### What this task involves
Tally the lines below that contain the word "neutral". Only the number should be returned.
▼
DFT results

compound; symmetry; case; method; result
AsAu2Ca2Sb; P3m1, trigonal; -; r²SCAN; density of states within about 0.4 eV of the Fermi level 0.133 states/eV per atom
Al2PdPtZr2; Amm2, orthorhombic; -; r2SCAN+SOC; density of states within about 0.4 eV of the Fermi level 0.586 states/eV per atom
Y2SiS; I41/amd; Cl substituting for S, 6.25% Cl; GGA-PBEsol; density of states within about 0.4 eV of the Fermi level 0.255 states/eV per atom
Pt2Pd4GeSi2; P1; Cu substituting for Pt (3-fold site), 1 in 6; r²SCAN; density of states within about 0.4 eV of the Fermi level 0.176 states/eV per atom
Ga2InRuSc4; R-3m, rhombohedral; Zr-on-Sc substitution (14-fold site), substituted fraction x = 1/16; GGA-PBEsol; density of states within about 0.4 eV of the Fermi level 0.488 states/eV per atom
CoNi4Si10; C2/m; Sb substituting for Si (site 1 of 5), 1 in 30; r2SCAN+SOC; density of states within about 0.4 eV of the Fermi level 0.227 states/eV per atom
FeIr4; C2/m; -; optPBE-vdW; "density of states within about 0.4 eV of the Fermi level 1.000 states/eV per atom; largest spin moment on one atom 2.481 μB"
Ag6CaGa4; P-6m2, hexagonal; Zn-on-Ga substitution (10-fold site), doped with 12.5% zinc; r²SCAN; density of states within about 0.4 eV of the Fermi level 0.330 states/eV per atom
Ag2CrPd; P4/mmm, tetragonal; -; HSE06; "density of states within about 0.4 eV of the Fermi level 0.273 states/eV per atom; spin polarisation near the Fermi level 37.66 %; shear modulus (Hill average) 40.38 GPa; Young's modulus (Hill average) 107.2 GPa; elastic constant C11 132.3 GPa; elastic constant C12 93.57 GPa"
S3Se5TaW3; Pm, monoclinic; neutral Se antisite on the S site (site 1 of 3), 24-site supercell; r2SCAN+D3(BJ); density of states within about 0.4 eV of the Fermi level 0.270 states/eV per atom
Ir3Co; P-6m2; Ru substituting for Co, 1 in 9; LDA; "density of states within about 0.4 eV of the Fermi level 1.247 states/eV per atom; spin polarisation near the Fermi level -0.48 %; net spin moment of the cell 12.86 μB; largest spin moment on one atom 1.536 μB"
Al2Pt5Zn; Cmmm, orthorhombic; neutral Al antisite on the Zn site, 32-site supercell; r2SCAN+rVV10; density of states within about 0.4 eV of the Fermi level 0.185 states/eV per atom
MgAg3; C2/m; -; r²SCAN; density of states within about 0.4 eV of the Fermi level 0.252 states/eV per atom
WTiSiGe3; C2; -; LDA; density of states within about 0.4 eV of the Fermi level 0.406 states/eV per atom
Au5Ca4In; P4/mmm, tetragonal; neutral In monovacancy, 40-site supercell; HSE06; density of states within about 0.4 eV of the Fermi level 0.462 states/eV per atom
AlCo2Fe; Fm-3m, cubic; Ag-on-Co substitution, doped with 6.25% silver; HSE06; "density of states within about 0.4 eV of the Fermi level 0.312 states/eV per atom; spin polarisation near the Fermi level -11.54 %; net spin moment of the cell 42.27 μB; largest spin moment on one atom 3.233 μB"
Computed values

RuAl(110) (clean surface), surface Ru atom (bonded to 6 Al and 4 Ru, and to C of the adsorbate; 0.1 Å above the adsorbate-free surface's top heavy atom; one of 2 alike) beside intact adsorbed CF, coverage 1.00 per nm² by r2SCAN ΔSCF on r2SCAN+rVV10 geometries (remark: its lab check passed, but had no case like this; at best metastable, as a reacted form is lower) -> Ru 3d5/2 binding energy shift relative to the substrate peak 0.46 eV, Ru 3d5/2 XPS shift due to initial-state effects, measured from the substrate's own peak 0.43 eV, final-state contribution to the Ru 3d5/2 core-level shift relative to the substrate peak 0.03 eV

Simulation summary

optB88-vdW gives ordered Cd0.125Hg0.75Zn0.125Se in P-42m, no. 111 a calculated energy gap between occupied and unoccupied states of 0.000 eV.
vdW-DF-C09 gives a neutral Va_In center (site 5 of 6) in In6AlP4As3 in Cm, no. 8 (42-atom host supercell) a calculated energy gap between occupied and unoccupied states of 0.000 eV.
r²SCAN+D3(BJ)-ATM gives a neutral Va_W center in ordered W0.5Mo0.5S1.5Se0.5 in Imm2, no. 44 (24-atom host supercell) a calculated energy gap between occupied and unoccupied states of 0.000 eV.
PBEsol0+SOC gives a neutral Va_S center (site 1 of 2) in ordered GeS0.4Se0.4Te0.2 in R3m, no. 160 (40-atom host supercell) a calculated energy gap between occupied and unoccupied states of 0.421 eV.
Calculated properties

CsLi2Sb (#59), temperature: 300, carriers: electrons, doping: 19 / phonons at Γ and the response to a field (r2SCAN+rVV10) / total (electronic + ionic) dielectric constant passed to AMSET 10.2 / effective polar optical phonon energy ħω_po 13 meV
DFT results

With rVV10, we obtain for Sn4S3O3 [Cm] (remark: doubtful: the cell and its end members may not have kept one structure) an alloy formation enthalpy from the C2/m parent compounds Sn2O3 and Sn2S3 of 80.75 meV/atom.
▲
### Response area
6